- EXERCISE BRIEF
In the material below, the required lines run from the one containing "We ran ML-r2SCAN meta-GGA on the (10-10)" through the one containing "When the (001) surface". Copy those lines exactly, ends included, and nothing else.

- RECORDS SHOWN

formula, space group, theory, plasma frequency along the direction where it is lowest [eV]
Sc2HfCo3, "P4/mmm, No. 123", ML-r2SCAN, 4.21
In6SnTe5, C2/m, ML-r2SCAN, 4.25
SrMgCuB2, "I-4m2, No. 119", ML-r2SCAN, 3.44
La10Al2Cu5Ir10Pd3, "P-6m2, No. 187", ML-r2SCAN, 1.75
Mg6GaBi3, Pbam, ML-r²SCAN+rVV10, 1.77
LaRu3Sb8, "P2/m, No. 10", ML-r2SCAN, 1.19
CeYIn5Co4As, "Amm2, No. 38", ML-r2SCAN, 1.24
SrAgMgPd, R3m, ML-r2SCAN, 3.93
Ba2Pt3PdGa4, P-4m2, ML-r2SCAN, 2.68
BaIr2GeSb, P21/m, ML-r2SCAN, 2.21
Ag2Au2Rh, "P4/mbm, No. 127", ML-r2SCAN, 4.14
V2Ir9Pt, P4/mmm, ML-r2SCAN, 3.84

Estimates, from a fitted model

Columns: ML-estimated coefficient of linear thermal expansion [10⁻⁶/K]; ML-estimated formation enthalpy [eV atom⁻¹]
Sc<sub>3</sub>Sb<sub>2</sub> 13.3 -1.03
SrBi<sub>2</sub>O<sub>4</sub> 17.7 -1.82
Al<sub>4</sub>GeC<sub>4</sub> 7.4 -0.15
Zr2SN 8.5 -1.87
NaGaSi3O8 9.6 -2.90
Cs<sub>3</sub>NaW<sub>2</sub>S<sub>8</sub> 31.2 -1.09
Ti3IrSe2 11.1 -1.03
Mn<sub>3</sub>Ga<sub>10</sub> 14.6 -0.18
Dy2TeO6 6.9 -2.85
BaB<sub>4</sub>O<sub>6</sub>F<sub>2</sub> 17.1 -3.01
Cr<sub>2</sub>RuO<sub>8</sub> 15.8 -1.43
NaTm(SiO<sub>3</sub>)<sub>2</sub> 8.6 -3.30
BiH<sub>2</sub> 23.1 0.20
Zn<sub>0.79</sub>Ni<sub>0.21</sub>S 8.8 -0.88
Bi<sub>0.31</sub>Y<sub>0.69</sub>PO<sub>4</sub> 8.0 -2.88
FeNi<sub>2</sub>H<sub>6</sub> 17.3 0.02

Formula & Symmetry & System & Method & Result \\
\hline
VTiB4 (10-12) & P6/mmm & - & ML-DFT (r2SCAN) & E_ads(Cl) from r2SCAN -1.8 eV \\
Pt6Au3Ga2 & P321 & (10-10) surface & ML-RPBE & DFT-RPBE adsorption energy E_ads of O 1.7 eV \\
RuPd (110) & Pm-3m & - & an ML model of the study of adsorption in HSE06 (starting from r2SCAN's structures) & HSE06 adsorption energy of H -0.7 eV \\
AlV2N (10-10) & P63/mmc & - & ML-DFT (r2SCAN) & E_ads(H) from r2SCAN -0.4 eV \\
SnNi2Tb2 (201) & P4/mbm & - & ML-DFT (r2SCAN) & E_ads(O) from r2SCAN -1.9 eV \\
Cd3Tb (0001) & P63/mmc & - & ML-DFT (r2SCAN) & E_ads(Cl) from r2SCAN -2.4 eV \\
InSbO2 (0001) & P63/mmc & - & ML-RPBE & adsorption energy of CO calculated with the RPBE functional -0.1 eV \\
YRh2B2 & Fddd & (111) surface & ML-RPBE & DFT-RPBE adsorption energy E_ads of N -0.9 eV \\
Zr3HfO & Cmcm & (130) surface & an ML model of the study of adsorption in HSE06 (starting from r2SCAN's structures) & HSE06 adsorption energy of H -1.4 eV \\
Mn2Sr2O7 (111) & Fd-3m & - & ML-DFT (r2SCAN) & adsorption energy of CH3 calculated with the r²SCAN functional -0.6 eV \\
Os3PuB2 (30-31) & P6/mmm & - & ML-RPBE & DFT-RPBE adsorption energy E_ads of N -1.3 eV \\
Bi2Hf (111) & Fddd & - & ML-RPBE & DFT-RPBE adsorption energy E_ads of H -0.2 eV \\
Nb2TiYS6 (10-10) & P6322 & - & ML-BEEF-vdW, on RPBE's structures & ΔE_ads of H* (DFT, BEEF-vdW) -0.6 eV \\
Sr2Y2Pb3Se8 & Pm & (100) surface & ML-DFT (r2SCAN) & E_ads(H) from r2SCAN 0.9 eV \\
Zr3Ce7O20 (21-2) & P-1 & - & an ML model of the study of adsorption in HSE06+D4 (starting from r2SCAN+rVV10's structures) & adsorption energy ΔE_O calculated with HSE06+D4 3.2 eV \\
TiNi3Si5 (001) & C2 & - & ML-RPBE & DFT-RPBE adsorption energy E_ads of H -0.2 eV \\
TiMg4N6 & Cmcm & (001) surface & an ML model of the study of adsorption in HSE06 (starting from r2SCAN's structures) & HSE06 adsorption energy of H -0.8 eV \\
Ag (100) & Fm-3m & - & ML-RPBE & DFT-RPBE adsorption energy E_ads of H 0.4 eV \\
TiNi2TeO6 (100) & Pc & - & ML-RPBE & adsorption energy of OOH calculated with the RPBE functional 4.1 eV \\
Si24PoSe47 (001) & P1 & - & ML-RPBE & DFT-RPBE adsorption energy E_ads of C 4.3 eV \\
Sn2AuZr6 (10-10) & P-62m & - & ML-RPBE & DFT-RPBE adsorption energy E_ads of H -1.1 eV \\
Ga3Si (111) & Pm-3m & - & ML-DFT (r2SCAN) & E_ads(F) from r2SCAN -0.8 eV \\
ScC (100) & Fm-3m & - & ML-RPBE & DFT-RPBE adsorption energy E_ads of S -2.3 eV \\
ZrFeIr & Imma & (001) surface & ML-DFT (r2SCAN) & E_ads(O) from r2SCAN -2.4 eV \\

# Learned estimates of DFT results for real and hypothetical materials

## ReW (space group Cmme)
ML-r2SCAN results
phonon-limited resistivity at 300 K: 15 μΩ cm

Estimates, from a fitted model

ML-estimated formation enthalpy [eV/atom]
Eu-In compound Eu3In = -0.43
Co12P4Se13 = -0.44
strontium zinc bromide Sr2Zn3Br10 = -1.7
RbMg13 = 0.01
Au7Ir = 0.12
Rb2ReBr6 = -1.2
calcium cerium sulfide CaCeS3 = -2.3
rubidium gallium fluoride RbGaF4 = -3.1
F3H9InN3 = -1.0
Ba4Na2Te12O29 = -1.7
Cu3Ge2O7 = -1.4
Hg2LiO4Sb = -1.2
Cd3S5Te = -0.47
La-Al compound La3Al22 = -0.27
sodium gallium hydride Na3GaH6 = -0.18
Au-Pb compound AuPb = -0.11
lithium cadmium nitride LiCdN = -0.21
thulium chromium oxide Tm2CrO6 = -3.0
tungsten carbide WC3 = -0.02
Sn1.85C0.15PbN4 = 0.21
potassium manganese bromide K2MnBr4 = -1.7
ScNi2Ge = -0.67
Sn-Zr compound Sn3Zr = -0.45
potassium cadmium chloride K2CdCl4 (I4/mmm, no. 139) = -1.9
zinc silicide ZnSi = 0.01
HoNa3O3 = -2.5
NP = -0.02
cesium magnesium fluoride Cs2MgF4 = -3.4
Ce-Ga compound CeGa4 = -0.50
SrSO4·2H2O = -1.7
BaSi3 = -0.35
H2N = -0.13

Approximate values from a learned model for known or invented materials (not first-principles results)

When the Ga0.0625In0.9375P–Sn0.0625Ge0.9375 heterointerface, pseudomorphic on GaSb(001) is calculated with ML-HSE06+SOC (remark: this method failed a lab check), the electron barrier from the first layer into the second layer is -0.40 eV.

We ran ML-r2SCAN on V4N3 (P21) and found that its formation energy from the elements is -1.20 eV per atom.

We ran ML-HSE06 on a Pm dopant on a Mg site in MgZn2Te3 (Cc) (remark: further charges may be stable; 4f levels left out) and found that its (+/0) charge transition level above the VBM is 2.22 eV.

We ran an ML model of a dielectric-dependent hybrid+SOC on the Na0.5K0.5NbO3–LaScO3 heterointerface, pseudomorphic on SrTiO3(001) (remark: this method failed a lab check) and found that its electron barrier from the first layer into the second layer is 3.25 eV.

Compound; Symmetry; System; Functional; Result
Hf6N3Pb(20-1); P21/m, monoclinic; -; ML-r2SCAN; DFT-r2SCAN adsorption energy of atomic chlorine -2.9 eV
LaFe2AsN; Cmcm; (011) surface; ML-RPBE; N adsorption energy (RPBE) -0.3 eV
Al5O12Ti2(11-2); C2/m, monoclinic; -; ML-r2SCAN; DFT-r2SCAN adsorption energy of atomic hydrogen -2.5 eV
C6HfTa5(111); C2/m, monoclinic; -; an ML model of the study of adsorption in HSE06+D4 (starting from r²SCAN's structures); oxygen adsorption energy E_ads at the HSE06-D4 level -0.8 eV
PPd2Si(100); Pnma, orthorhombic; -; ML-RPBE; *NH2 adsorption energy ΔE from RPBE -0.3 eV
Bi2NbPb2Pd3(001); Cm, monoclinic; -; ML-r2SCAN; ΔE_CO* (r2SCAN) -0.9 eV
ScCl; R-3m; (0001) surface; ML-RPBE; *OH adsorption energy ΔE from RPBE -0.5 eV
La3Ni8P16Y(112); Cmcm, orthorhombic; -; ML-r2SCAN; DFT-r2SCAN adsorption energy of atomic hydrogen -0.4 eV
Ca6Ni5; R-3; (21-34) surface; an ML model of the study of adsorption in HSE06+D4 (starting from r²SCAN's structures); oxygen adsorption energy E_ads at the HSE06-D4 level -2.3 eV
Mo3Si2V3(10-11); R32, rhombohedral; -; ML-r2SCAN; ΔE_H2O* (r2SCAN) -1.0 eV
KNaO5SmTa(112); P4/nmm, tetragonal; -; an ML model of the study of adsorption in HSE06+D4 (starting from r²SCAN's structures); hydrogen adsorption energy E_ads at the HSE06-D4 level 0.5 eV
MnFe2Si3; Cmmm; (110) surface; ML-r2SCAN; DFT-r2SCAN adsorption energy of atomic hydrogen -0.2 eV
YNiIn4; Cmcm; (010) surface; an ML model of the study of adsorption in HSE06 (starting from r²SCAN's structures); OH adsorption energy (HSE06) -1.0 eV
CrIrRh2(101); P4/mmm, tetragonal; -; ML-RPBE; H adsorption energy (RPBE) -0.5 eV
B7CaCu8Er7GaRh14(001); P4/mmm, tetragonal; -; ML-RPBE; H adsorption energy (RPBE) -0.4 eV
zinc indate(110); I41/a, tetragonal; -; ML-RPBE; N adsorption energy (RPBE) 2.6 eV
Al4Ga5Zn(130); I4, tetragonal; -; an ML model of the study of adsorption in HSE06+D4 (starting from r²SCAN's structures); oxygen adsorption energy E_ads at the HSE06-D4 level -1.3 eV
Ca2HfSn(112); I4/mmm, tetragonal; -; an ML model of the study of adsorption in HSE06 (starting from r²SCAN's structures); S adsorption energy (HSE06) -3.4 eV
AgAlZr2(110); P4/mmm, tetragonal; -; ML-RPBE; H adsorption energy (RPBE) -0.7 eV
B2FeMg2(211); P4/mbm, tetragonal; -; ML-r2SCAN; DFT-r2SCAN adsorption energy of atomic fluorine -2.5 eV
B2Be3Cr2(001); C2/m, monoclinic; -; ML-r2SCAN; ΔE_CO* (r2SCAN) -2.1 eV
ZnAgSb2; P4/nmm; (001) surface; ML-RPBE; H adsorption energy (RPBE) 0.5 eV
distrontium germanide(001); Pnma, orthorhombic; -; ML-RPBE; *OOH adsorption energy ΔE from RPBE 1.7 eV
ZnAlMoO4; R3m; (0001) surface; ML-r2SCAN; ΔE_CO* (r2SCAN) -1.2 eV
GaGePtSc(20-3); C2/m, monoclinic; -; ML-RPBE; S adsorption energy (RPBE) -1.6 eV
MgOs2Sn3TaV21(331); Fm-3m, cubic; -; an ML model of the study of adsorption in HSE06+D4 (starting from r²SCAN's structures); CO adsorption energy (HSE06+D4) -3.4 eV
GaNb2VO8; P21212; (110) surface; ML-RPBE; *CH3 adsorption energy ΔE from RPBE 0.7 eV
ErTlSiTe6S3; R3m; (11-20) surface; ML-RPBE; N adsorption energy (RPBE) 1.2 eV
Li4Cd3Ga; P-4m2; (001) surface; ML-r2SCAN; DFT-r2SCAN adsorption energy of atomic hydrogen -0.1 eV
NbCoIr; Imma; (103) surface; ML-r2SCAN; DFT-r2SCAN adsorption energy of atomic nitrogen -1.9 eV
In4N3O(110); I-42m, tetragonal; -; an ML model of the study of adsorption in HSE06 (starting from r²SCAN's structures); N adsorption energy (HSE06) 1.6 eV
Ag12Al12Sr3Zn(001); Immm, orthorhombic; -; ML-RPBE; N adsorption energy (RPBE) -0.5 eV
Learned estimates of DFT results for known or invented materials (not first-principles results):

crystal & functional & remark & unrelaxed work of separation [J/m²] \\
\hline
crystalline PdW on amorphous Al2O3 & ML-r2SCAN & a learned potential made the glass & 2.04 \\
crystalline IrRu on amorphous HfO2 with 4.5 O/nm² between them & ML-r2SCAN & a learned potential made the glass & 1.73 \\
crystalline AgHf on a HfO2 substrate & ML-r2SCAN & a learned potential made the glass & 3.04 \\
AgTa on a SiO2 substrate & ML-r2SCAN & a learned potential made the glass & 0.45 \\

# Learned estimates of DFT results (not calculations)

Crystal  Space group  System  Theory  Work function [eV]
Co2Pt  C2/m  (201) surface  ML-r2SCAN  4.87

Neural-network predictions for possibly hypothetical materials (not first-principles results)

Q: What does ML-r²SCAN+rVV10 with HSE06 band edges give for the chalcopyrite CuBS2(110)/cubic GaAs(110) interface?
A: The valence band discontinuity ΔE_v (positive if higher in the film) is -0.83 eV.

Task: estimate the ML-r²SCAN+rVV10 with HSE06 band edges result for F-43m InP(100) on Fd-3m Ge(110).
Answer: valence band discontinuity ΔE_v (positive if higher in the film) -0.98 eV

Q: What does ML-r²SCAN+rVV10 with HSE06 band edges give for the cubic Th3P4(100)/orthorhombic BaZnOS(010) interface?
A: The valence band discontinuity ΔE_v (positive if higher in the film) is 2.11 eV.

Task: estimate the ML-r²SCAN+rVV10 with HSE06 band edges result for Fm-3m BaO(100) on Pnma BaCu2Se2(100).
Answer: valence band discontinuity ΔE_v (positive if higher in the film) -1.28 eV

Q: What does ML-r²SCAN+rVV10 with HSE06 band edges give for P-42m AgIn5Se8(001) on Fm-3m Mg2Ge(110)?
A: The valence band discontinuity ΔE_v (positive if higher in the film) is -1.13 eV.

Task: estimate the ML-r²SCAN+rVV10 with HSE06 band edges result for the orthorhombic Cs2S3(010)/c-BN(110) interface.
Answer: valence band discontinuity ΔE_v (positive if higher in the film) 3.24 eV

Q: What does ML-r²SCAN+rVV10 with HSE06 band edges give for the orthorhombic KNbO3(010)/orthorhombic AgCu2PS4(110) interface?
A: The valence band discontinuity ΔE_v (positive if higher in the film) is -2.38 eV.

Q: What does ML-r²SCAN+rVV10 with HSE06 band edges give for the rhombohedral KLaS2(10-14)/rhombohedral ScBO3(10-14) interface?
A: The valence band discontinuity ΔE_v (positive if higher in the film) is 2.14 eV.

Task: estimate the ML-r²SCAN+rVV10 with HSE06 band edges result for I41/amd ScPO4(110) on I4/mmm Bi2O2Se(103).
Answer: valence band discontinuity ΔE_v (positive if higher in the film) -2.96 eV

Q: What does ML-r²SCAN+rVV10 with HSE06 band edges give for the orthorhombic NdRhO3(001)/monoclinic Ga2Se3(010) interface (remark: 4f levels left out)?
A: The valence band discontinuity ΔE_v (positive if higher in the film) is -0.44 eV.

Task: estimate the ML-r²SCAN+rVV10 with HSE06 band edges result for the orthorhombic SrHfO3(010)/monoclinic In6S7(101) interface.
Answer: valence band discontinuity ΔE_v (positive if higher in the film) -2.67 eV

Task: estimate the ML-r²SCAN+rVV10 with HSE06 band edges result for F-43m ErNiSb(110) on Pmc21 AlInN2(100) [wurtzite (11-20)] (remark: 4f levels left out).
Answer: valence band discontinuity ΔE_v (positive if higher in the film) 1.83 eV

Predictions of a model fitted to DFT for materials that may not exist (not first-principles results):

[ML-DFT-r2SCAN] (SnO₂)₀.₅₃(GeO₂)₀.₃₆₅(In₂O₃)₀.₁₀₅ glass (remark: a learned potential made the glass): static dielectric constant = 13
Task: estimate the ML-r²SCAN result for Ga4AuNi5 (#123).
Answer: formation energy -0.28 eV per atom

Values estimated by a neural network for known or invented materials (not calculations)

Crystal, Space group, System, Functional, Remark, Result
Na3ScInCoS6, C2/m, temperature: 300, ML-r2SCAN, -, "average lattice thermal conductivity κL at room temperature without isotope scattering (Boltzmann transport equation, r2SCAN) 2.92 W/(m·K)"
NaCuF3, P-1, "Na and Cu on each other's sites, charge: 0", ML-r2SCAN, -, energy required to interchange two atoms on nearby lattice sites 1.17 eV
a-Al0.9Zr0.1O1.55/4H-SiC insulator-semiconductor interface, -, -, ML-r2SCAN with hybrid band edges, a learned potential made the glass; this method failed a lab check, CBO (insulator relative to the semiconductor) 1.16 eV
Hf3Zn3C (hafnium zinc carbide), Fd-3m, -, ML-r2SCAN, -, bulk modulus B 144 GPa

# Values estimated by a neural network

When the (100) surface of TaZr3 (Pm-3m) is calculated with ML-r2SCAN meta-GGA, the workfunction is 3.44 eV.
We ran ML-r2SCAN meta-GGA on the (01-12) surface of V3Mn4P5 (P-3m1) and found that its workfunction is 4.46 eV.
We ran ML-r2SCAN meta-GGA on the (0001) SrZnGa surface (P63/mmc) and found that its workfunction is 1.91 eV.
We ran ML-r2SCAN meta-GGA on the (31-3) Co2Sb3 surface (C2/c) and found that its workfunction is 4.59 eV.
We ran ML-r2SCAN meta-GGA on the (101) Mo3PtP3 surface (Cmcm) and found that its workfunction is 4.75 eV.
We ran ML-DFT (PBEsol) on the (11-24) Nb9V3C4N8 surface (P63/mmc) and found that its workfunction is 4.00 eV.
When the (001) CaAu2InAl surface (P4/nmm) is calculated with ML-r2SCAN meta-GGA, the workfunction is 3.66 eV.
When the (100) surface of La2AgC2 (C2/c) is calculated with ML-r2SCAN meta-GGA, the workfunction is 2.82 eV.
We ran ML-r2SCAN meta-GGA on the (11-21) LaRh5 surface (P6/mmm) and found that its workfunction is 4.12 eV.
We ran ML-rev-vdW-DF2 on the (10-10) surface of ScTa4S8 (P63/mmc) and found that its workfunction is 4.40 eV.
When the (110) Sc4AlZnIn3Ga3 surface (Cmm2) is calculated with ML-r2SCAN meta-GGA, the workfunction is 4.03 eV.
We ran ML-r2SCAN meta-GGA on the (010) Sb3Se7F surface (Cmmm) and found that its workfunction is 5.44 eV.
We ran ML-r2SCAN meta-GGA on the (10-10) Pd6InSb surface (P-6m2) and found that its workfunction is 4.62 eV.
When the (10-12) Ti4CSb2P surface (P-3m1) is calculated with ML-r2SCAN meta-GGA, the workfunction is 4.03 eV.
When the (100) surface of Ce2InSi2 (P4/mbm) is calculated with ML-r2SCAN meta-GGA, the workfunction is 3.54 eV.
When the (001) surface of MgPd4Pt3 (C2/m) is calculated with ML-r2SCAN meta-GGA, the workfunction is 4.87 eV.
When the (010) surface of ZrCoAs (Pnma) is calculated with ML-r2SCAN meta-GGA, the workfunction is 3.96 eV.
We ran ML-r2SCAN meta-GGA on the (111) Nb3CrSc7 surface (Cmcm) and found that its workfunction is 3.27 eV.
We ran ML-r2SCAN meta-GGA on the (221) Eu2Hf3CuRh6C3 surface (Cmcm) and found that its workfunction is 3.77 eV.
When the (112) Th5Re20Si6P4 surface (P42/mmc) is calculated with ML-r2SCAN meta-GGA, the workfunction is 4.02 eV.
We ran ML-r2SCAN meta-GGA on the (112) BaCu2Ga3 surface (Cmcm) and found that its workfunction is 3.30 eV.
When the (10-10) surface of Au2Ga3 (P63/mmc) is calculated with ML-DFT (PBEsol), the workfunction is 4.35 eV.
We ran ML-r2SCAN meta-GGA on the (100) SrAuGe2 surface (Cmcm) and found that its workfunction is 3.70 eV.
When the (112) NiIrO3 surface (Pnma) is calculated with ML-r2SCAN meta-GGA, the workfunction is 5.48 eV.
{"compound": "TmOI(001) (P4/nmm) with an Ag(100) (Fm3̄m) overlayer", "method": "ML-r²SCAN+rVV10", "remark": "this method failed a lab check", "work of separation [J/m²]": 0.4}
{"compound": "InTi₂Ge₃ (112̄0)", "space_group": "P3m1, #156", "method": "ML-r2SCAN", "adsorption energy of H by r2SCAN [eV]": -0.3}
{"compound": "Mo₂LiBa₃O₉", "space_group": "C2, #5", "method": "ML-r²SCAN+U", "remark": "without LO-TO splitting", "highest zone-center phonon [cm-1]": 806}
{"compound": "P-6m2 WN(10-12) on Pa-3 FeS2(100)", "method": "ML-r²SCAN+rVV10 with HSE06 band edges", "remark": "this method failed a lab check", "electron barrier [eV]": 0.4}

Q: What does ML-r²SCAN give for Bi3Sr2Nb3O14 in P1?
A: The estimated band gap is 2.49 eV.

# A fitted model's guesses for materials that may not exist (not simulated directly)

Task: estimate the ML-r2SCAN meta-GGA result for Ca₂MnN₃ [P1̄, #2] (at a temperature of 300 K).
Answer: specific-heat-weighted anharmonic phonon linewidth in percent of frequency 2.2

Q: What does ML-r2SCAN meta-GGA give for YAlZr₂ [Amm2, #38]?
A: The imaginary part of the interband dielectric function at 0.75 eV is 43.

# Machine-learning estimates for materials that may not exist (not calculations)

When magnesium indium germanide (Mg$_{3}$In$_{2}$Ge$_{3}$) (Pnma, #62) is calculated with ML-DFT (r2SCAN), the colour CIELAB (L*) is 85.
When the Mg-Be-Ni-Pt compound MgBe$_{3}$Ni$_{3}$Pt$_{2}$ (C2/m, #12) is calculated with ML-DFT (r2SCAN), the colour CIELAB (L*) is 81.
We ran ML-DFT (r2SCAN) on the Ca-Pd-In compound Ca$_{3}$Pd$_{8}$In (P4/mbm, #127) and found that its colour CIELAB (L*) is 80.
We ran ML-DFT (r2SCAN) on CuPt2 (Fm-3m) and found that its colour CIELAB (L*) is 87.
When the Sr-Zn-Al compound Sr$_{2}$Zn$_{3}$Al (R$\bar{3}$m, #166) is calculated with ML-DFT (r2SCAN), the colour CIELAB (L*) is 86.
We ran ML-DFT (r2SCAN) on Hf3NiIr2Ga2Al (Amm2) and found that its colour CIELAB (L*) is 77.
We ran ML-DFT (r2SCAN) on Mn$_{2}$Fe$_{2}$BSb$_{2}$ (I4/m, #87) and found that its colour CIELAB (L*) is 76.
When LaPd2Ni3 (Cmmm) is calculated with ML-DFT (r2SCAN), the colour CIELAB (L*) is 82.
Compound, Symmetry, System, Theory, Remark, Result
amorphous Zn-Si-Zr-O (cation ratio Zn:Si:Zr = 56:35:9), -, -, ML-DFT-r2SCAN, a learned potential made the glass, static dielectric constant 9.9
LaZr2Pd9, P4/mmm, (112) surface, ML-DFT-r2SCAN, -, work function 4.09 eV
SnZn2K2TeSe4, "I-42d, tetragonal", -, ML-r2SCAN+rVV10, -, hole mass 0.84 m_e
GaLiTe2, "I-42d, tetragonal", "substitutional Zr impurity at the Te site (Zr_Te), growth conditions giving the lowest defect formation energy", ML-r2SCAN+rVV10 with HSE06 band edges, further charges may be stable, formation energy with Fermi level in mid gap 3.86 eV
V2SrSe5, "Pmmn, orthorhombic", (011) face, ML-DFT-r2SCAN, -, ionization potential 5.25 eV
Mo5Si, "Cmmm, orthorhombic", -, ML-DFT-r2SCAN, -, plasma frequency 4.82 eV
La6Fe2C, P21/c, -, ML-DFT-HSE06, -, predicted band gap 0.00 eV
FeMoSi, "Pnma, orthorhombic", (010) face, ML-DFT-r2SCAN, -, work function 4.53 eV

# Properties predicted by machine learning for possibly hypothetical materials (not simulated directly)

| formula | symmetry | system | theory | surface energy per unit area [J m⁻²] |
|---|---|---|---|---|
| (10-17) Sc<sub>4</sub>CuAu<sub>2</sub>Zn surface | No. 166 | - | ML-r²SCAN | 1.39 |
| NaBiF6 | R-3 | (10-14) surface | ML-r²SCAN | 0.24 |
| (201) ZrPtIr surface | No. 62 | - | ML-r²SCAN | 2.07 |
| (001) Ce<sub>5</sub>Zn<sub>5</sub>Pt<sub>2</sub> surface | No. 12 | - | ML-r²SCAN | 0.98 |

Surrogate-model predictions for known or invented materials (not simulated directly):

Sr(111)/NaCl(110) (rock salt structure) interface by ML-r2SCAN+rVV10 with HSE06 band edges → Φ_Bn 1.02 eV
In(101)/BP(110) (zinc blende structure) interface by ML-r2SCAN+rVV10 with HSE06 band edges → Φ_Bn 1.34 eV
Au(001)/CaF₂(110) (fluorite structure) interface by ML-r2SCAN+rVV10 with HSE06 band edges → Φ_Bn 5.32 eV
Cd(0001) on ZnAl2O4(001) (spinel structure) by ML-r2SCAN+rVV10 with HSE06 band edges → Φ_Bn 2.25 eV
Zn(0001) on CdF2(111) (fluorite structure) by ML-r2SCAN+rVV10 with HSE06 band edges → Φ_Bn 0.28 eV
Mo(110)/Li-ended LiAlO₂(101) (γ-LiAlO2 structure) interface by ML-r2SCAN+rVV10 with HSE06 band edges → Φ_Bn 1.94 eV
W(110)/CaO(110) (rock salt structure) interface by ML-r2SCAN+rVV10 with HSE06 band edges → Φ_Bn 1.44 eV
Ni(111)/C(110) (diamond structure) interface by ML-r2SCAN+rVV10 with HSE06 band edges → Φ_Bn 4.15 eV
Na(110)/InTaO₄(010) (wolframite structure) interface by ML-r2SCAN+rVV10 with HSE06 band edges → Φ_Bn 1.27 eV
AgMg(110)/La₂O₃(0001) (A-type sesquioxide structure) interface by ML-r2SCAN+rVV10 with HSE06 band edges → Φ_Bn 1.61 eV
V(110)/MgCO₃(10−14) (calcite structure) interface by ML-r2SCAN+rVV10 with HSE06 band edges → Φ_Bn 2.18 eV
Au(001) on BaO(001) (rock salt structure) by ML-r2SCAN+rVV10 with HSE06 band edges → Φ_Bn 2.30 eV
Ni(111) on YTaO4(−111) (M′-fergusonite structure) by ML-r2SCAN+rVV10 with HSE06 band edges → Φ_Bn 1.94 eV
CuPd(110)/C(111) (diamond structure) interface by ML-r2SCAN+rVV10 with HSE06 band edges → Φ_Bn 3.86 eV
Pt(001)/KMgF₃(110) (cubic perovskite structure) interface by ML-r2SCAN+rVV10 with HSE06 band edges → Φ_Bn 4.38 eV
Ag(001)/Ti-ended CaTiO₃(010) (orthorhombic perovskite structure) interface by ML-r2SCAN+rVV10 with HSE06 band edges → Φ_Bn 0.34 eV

- PROBLEM SOLUTION
We ran ML-r2SCAN meta-GGA on the (10-10) Pd6InSb surface (P-6m2) and found that its workfunction is 4.62 eV.
When the (10-12) Ti4CSb2P surface (P-3m1) is calculated with ML-r2SCAN meta-GGA, the workfunction is 4.03 eV.
When the (100) surface of Ce2InSi2 (P4/mbm) is calculated with ML-r2SCAN meta-GGA, the workfunction is 3.54 eV.
When the (001) surface of MgPd4Pt3 (C2/m) is calculated with ML-r2SCAN meta-GGA, the workfunction is 4.87 eV.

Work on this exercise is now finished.